* [Exercise prompt]: Which lines in the records below mention the word "PBEsol"? Copy each one out.

Collected data
★ ★ ★ ★

Computed values

Formula & Symmetry & System & Theory & Remark & Result \\
\hline
copper (Cu) & Fm-3m & decohesion at a (111) layer of molybdenum atoms substituting for copper, Mo at the cleaved surface after relaxation, Mo areal density 4.52 nm⁻², i.e. 1 per 4 in-plane primitive cells, uncharged cell, interlayer spacing 2.06 Å at the cut & r2SCAN meta-GGA & - & QTAIM atomic charge q(Mo) 0.47 e; closest Mo-Cu contact 2.541 Å; vertical position of Mo with respect to the outermost host atom (positive outward) 0.27 Å; atomic magnetic moment of molybdenum 1.92 Bohr magnetons \\
yttrium-substituted tetragonal ZrO2 (P42/nmc) with a cation doping level of 6.25%, a compensating vacancy concentration of 1.56% of O sites and sequential dopant filling of adjacent cation layers parallel to (010) of the ferroelectric phase & - & no external stress, supercell composition Zr30Y2O63 & r²SCAN+rVV10 & - & mean electronic dielectric constant 5.03 \\
Zn in place of one Mo atom 4.6 Å below the Si-terminated hexagonal MoSi2(10-11) surface & - & - & rev-vdW-DF2 & this method missed its lab check on pure metals & energy to replace one molybdenum atom with zinc using the elemental solids as reservoirs 3.33 eV \\
polar orthorhombic (Pca21) Hf0.5Zr0.5O2 & - & in-plane cell vectors of the polar phase's (001) plane scaled by -1% biaxial strain, own orientation of lowest energy, one special quasi-random Hf16Zr16O64 cell & r²SCAN+rVV10 & - & average QTAIM atomic charge of Hf 2.73 e; average QTAIM atomic charge of Zr 2.69 e; average QTAIM atomic charge of O -1.35 e \\
supported Ti_3 cluster on a single layer of WSe2 & - & non-reacted adsorption configuration & r²SCAN+rVV10 & this method missed its lab check; rests on an intact structure that is metastable against reacting with the surface & energy of the heaped or upright form less the flat-lying form 1.95 eV \\
monoclinic HfO2, space group P21/c, doped with lanthanum (6.25% of cation sites) and containing 1.56% compensating oxygen vacancies & - & zero pressure, one Hf30La2O63 SQS & r²SCAN+rVV10 & - & average Born effective charge of La 4.30 e; average Born effective charge of Hf 5.12 e; average Born effective charge of O -2.57 e \\
palladium (Pd) & Fm-3m & Cd impurity on the (111) surface, unreconstructed stepped (332) surface, 12.7 Å wide terraces, close-packed B steps with triangular microfacets, one first-layer Pd at the terrace center replaced by Cd every 8.2 Å parallel to the step & DFT (PBEsol) & converged only to about 0.04 eV & WF shift vs. the pristine surface -0.04 eV \\
β-trisilicon tetranitride & - & C–H defect pair (C_{Si}–H_{i}), charge -1, Cs symmetry, local vibrational mode: the 4th highest of 4 found about its light atoms, in a phonon gap & r2SCAN meta-GGA & its lab check passed, but had no case like this; the defect has a further local mode, which wasn't calculated; may lie within the host's longitudinal optical band & harmonic wavenumber ν̃ 755 cm^-1 \\
amorphous Ga-Zn-O with Ga:Zn = 1:2 & - & O atom (bonded to 1 Ga and 3 Zn; 3.32 Å from the defect) at an O vacancy (charge +2; the missing O was bonded to 2 Ga and 2 Zn; nearest metals Zn at 1.6 Å, Zn at 2.1 Å, Ga at 2.4 Å, Ga at 2.9 Å and Zn at 3.1 Å) & r2SCAN meta-GGA & such values missed their lab check; a learned potential made the glass; includes a lasting rearrangement of the glass & NQCC C_Q for ¹⁷O 2.36 MHz; asymmetry ηQ of the quadrupole coupling tensor 0.45 \\
hydrogenated amorphous silicon carbonitride (SiCN:H) with 39% H (modelled as Si36N22C28H54) & - & reaction Si-N + NH3 → Si-NH2 + H-N of one molecule with one Si-N bond, at one 1.77 Å bond picked for a low transition state, with the attacked Si bonded to 2 N and 2 C, and the leaving N to 1 H and 2 Si at angles of 116° and 118° to the bond & rev-vdW-DF2 on r²SCAN+rVV10 geometries & barely checked against measurements; the glass is a bond-switching model; probably about 0.2 eV too low, to judge by coupled cluster on molecules & reaction barrier measured from the free molecule and the empty glass 0.78 eV; activation energy relative to the molecule's lowest-energy state next to the bond 1.23 eV \\
otherwise clean Si(001)-2×1 with one Ge atom substituted at the nearest equivalent top-layer site that is not bonded to the site & - & reaction Cl* + H* → HCl(g) (recombinative desorption) at neighbouring atoms of two dimers in one row (Si-Cl and Si-H), slab model with a 2.36 nm² lateral cell & r²SCAN+rVV10 & not checked against measurements & energy of reaction to the separated products 2.64 eV \\
Al5W & P6322 & off-stoichiometric, +0.2 at.% W & r²SCAN + dilute-defect thermodynamics & this method missed its lab check on diffusion in compounds; a lower path may exist; may depend on the cell's size & effective activation energy for W interstitial-mediated diffusion in the basal plane at 300 °C (formation + migration) 6.02 eV \\
gaseous NCCHO & - & 10 Pa in 100 Pa of N2 & unimolecular rate theory on CCSD(T)//PBE0-D3(BJ) & the same calculation in ωB97M-V missed its lab check on main-group rates; faster routes may be missing & log10 of the total rate of unimolecular breakdown in one step, in s⁻¹, at 100 °C -24.5; log10 of the total rate of unimolecular breakdown in one step, in s⁻¹, at 200 °C -16.7; log10 of the total rate of unimolecular breakdown in one step, in s⁻¹, at 300 °C -11.6; log10 of the total rate of unimolecular breakdown in one step, in s⁻¹, at 400 °C -8.1; T at which k_uni,tot = 0.01 s⁻¹ (one-step decomposition) 710 °C \\
dissociation of adsorbed SiF4 into adsorbed SiF3 and an adsorbed F atom on Si-terminated MnP-type RhSi(011) (axes b < a < c) & - & - & harmonic transition-state theory on r²SCAN+rVV10//rev-vdW-DF2 & the same calculation in rev-vdW-DF2 missed its lab check on barriers & log10(k1/s⁻¹), forward step, T = 200 °C 4.8; log10(k1/s⁻¹), forward step, T = 300 °C 6.0; log10(k1/s⁻¹), forward step, T = 400 °C 6.9; log₁₀(k_−1/s⁻¹), reverse step, per site with θ = 1 for each reacting adsorbate, T = 300 °C -3.0; log10 of the reaction probability per gas-surface collision at 300 °C -6.4 \\
amorphous In-Ga-Zn oxide (In:Ga:Zn = 2:1:2) & - & In atom (bonded to 5 O; 3.22 Å from the defect) at an O vacancy holding one H (charge +1; as H on metal; the missing O was bonded to 3 In and 1 Zn; nearest metals Zn at 1.8 Å, In at 2.2 Å, In at 2.4 Å, In at 2.6 Å and In at 3.2 Å) & r2SCAN meta-GGA & not checked against measurements; a learned potential made the glass; without the cell's charged background, about 0.2 eV higher per unit of positive charge; with the core hole its sign may differ & initial-state indium 1s core-electron binding energy minus its mean value in the film without defects -0.07 eV; initial-state contribution to the In 1s binding energy shift, referenced to the same atom with no defect present 0.13 eV \\
clean (110) surface of molybdenum & - & reaction MoO2Cl2 → MoOCl2* + O* at a full inhibitor layer of butanal (bound by butanal → C4H7O* + ½ H2; 5.9 per nm²), less one molecule per cell,, 1.54 nm² of surface per supercell & r²SCAN+rVV10 & the inhibitors move aside, over an unknown barrier & Bader partial charge on the reacting O atom in the transition-state structure -1.11 e \\
substrate-free Hf0.5Zr0.5O2 film with a thickness of 4 cation layers, cut parallel to the (101) plane of the polar Pca21 crystal & - & bare faces, alternately stacked Hf and Zr planes, polar direction parallel to c & HSE06 on r²SCAN+rVV10 geometries & this method missed its lab check; the k-mesh can miss a band edge & ionization energy (IE) from the bulk VBM at the face with positive polarization charge 6.59 eV; ionisation potential from the bulk valence band maximum at the negatively polarised face 7.60 eV \\
the reaction Ti(C6H6)* → Ti(cyclo[CCHCHCHCHCH])* + H* on Al-terminated γ-TiAl(110) & - & - & harmonic transition-state theory on optB88-vdW//rev-vdW-DF2 & the same calculation in rev-vdW-DF2 missed its lab check on barriers & log10(k1/s⁻¹), forward step, T = 200 °C -5.5; log10(k1/s⁻¹), forward step, T = 300 °C -2.4; log10(k1/s⁻¹), forward step, T = 400 °C -0.1; log₁₀(k_−1/s⁻¹), reverse step, per site with θ = 1 for each reacting adsorbate, T = 300 °C 0.6 \\
Pca2₁ Hf0.5Zr0.5O2 with 6.25% Ge on the cation sites & - & (111) layer under equibiaxial strain of +1%, one Hf15Zr15Ge2O64 special quasi-random cell, domain-wall-free switching through Pbcm with oxygen displaced across the cation layers & r²SCAN+rVV10 & - & mean anion–cation relative displacement 0.817 Å; path-averaged effective charge of an anion -2.04 e \\
substrate-free ZrO2 film with a thickness of 6 cation layers, cut parallel to the (100) plane of the polar Pca21 crystal & - & P ∥ c, 2 × (O → 2 F) per face, 26 Å² cell & r²SCAN+rVV10 & the same calculation in HSE06 missed its lab check; the k-mesh can miss a band edge & ionization energy from the bulk VBM averaged over both surfaces 9.37 eV \\
unmodified (001) face of monoclinic-phase HfO2 & - & etch step Br2(g) → Br (on 1 Hf and 1 O) + Br (on 2 Hf) (Br2 breaking its Br-Br bond), periodic surface cell, 1.06 nm² in area & ωB97M-V//r²SCAN+rVV10 & not checked against measurements; the surface is metastable, as it has a lower form & initial-state adsorption energy E_ads (negative values indicate binding) -1.16 eV; energy of the product relative to the separated reactants -1.54 eV \\
dissociative attachment of a free electron to SiFBr (gas phase, products SiF⁻ and Br) & - & - & CCSD(T)//ωB97X-D3(BJ) & not checked against measurements & thermochemical threshold at 0 K 3.04 eV \\
binding of F⁻ to [TiF2(H2O)4]²⁺ in aqueous solution to form [TiF3(H2O)3]⁺ and H2O & - & - & r²SCAN-D4/SMD//B3LYP-D4 with no outer waters & the same calculation in ωB97M-V/SMD missed its lab check; the method's mean absolute error on like measurements is 8.8 log units & log₁₀ K_bind (25 °C) 32.8 \\
amorphous In-Ga-O with In:Ga = 1:1 & - & O atom (bonded to 2 In and 1 Ga; 3.18 Å from the defect) at interstitial H (charge -1; as a hydroxyl; nearest metals In at 2.4 Å, Ga at 2.5 Å, In at 2.5 Å, In at 2.7 Å and Ga at 3.0 Å) & r2SCAN meta-GGA & not checked against measurements; a learned potential made the glass; metals trap two of the electrons, and in HSE06 such forms are almost never as stable as charge +1; includes a lasting rearrangement of the glass; without the cell's charged background, about 0.2 eV higher per unit of positive charge; with the core hole its sign may differ & initial-state oxygen 1s core-electron binding energy minus its mean value in the film without defects -0.61 eV; initial-state contribution to the O 1s binding energy shift, referenced to the same atom with no defect present -0.43 eV \\
wz-Al0.67Sc0.33N with a cation-site Y concentration of 16.7% & - & (0001) growth plane, +3% biaxial strain, disorder represented by a single quasi-random Al24Sc16Y8N48 supercell & DFT (PBEsol) & not checked against measurements & lattice constant a 3.515 Å; c 4.685 Å \\
bare TiN(100) surface & - & C atom (bonded to O and Ru; one of 2 alike) of intact adsorbed tricarbonyl(1,3-cyclohexadiene)ruthenium, adsorption density 0.86 nm⁻² & r²SCAN+rVV10 & - & bond distance R(C–O) 1.18 Å; bond distance R(C–Ru) 1.88 Å; height relative to the topmost heavy atom of the surface before adsorption 2.5 Å \\
a-SiOCN containing 11 at.% H (Si40O40N18C10H14 cell) & - & reaction Si-N + NH3 → Si-NH2 + H-N of one molecule with one Si-N bond, for one 1.77 Å bond taken as typical, with N (3-fold coordinated by Si, at 107° and 122° to the bond) displaced from the attacked Si (coordinated to 1 O, 2 N and 1 C) & transition-state theory on r²SCAN+rVV10 & not checked against measurements; the glass is a bond-switching model; other bonds change too; includes the molecule's move from another atom, where it may react more easily; leaves out any barrier to the bond's final parting; no tunnelling or back reaction & log10 of the frequency factor in s⁻¹ at 25 °C, zero-point term included 15.3; log₁₀ of the elementary-step rate constant in s⁻¹ once the molecule has reached the bond, at 400 °C -0.8; log10 of the frequency factor in s⁻¹ at 400 °C, zero-point term included 14.2; log₁₀ of the elementary-step rate constant in s⁻¹ once the molecule has reached the bond, at 900 °C 5.3; log10 of the frequency factor in s⁻¹ at 900 °C, zero-point term included 13.9 \\
InGaZnO4 (amorphous, low density, 5.24 g/cm³) & - & 10 O atoms (those within 4 Å of the defect) at an O vacancy (charge 0; the missing O was bonded to 1 In and 2 Zn; nearest metals Zn at 1.6 Å, In at 1.8 Å, Zn at 2.1 Å, Zn at 3.8 Å and In at 4.0 Å) & r2SCAN meta-GGA & not checked against measurements; a learned potential made the glass & average initial-state O 1s core-level binding energy shift relative to the same atoms in the defect-free structure 0.05 eV \\
two-atom system of uncharged Ne and Si in free space & - & lowest electronic state obtained, classical binary collision, repulsive part of the potential only, energy in the centre-of-mass frame & scalar-relativistic CCSD(T) & not checked against measurements & σMT(E = 100 eV) 2.20 Å²; σMT(E = 300 eV) 1.27 Å²; σMT(E = 1000 eV) 0.519 Å²; σMT(E = 3000 eV) 0.207 Å² \\
gas-phase reaction Se(NiPr2)2 → Se(NHiPr)(NiPr2) + propene & - & - & transition-state theory on ωB97M(2)//PBE0-D3(BJ) & not checked against measurements & log10 of the high-pressure-limit rate constant in s⁻¹ at 200 °C -17.0; log10 of the high-pressure-limit rate constant in s⁻¹ at 300 °C -11.7; log10 of the high-pressure-limit rate constant in s⁻¹ at 400 °C -8.0 \\
bare α-Al2O3(0001) & - & etch step CHF3(g) → CF2 (near the surface, with no covalent bond to it) + F (on 1 Al) + H (on 1 O) (CHF3 breaking its C-F bond), 1.37 nm² cell & transition-state theory on HSE06-D3(BJ)//r²SCAN+rVV10 & not checked against measurements & common logarithm of the reaction frequency per free site in s⁻¹ at 250 °C, gas supplied at 1 Torr 2.8; common logarithm of the reaction frequency per free site in s⁻¹ at 600 °C, gas supplied at 1 Torr 2.5; common logarithm of the elementary-step rate constant in s⁻¹ at 25 °C, referenced to the adsorbed state 3.4; common logarithm of the elementary-step rate constant in s⁻¹ at 250 °C, referenced to the adsorbed state 7.3; common logarithm of the elementary-step rate constant in s⁻¹ at 600 °C, referenced to the adsorbed state 9.5 \\
gas-phase dissociative ionization e⁻ + In(EtCp)Me → InMe + EtCp⁺ + 2 e⁻ & - & - & PBE0-D3(BJ)//ωB97X-D3(BJ) & not checked against measurements; a ground state's spin is unsure & thermochemical threshold at 0 K 8.95 eV \\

★ ★ ★ ★

* [Written response]:
palladium (Pd) & Fm-3m & Cd impurity on the (111) surface, unreconstructed stepped (332) surface, 12.7 Å wide terraces, close-packed B steps with triangular microfacets, one first-layer Pd at the terrace center replaced by Cd every 8.2 Å parallel to the step & DFT (PBEsol) & converged only to about 0.04 eV & WF shift vs. the pristine surface -0.04 eV \\
wz-Al0.67Sc0.33N with a cation-site Y concentration of 16.7% & - & (0001) growth plane, +3% biaxial strain, disorder represented by a single quasi-random Al24Sc16Y8N48 supercell & DFT (PBEsol) & not checked against measurements & lattice constant a 3.515 Å; c 4.685 Å \\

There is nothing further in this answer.